- **Task instructions**:
If a line in the entries includes "pair", show that line.

(Collected data entries)
According to HSEsol+SOC, Ag7In [Fm-3m] has a volume of 17.3 Å³/atom.
At the r²SCAN level, W3Ta2Mo7 [Immm] shows a volume of 16.0 Å³/atom.
According to LDA, Na2TlInBr4 [P2/m] (-3% uniaxial strain along [100]) has an energy relative to the unstrained cell of 1.224 meV/atom and a uniaxial stress, positive in tension of -0.436 GPa.
According to r²SCAN, HfTi5N6 [P4/mmm] has a resistivity from phonons at 300 K (in the basal plane) of 20.36 μΩ cm, a resistivity from phonons at 300 K (along c) of 77.99 μΩ cm, an electron-phonon coupling constant λ of 0.740 and an electrons' mean free path at 300 K of 3.230 nm.
According to HISS+SOC, VPd3Cu2 [P4/mmm] has a calculated band gap of 0.00 eV.
At the TASK level, Bi2AlO4F [C2/m] shows a hole mass (harmonic mean over directions) of 1.010 m_e.
At the HSE06 level, PdIn2 [I4/mcm] shows a volume of 20.6 Å³/atom.
At the PET-OMAD-S (machine-learned potential) level, GaAlN2 [R-3m] (at 6 GPa) shows a volume of 8.7 Å³/atom.
According to PET-OMat-S (machine-learned potential), MgGeP2 [P-4m2] has a lowest optical phonon at the zone centre (negative if imaginary) of 104.6 cm⁻¹.
At the r²SCAN level, IrOCl [P3m1] shows a calculated band gap of 1.08 eV.
At the HSE06 level, Ba2AgAuO4 [C2/m] shows a lowest optical phonon at the zone centre (negative if imaginary) of 45.93 cm⁻¹.
According to GGA-PBEsol, ZnSbP [I212121] has a density of states within about 0.2 eV of the Fermi level of 0.016 states/eV per atom.
According to r2SCAN+SOC, Ti3Ru2Ir [P4/mmm] has a volume of 14.5 Å³/atom.
At the GGA-PBEsol level, SrEuIr4Ge4 [Cmmm] shows a density of 11.84 g/cm³, a mean distance to the nearest neighbour of 2.608 Å, a lattice constant a of 5.880 Å, a lattice constant b of 10.54 Å, a lattice constant c of 5.881 Å and a mean distance from the Eu site to its 16 nearest neighbours of 3.290 Å.
At the GAM level, Zn3Ga [R-3m] (remark: doubtful: it relaxed to a cell whose proportions differ from the given one's by over 8%) shows an energy of formation of -0.05 eV/atom.
At the MACE-MPA-0 (machine-learned potential) level, Hf3V3C2N4 [P3m1] (remark: without LO-TO splitting) shows a top optical phonon of 554 cm-1.
According to r²SCAN, MgLaIr2Ge2 [P-3m1] has a resistivity times mean free path, ρλ (along c) of 16.17 10⁻¹⁶ Ω m².
At the SOGGA11 level, BaMgPtGe2 [I-4m2] shows a density of states within about 0.2 eV of the Fermi level of 0.409 states/eV per atom.
At the r²SCAN level, CaNbO3 [I4/mcm] shows an energy of formation of -3.03 eV/atom.
According to vdW-DF-C09, MoNi2Al [P4/mmm] has a density of states within about 0.2 eV of the Fermi level of 0.855 states/eV per atom and a mean Fermi velocity of 3.460 10⁵ m/s.
According to r²SCAN, CaPdSiN [P4/nmm] has a volume of 15.7 Å³/atom.
At the LAK level, Pt3Se8 [R-3] (remark: doubtful: it includes the strain energy of another functional's geometry) shows an energy of formation of -0.14 eV/atom.
According to TASK, Cs4AuHCl2 [P2/m] (remark: doubtful) has a mean electron mass of 1.13 m_e.
At the LC-ωPBE+SOC level, Cu2InGaO4 [C2/m] shows a calculated smallest direct gap of 7.654 eV.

DFT results

| Compound | Space group | System | Theory | Minimum In–In separation [Å] |
|---|---|---|---|---|
| As14In2Te19 | P1 | middle pair | rVV10 | 4.317 |
| Ga9In2Zn10Cu3La6 | P1 | middle pair | r2SCAN meta-GGA | 4.477 |
| In2Al16Cu9Ag9 | Cm | close pair | r2SCAN meta-GGA | 3.029 |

- **Task response**:
| As14In2Te19 | P1 | middle pair | rVV10 | 4.317 |
| Ga9In2Zn10Cu3La6 | P1 | middle pair | r2SCAN meta-GGA | 4.477 |
| In2Al16Cu9Ag9 | Cm | close pair | r2SCAN meta-GGA | 3.029 |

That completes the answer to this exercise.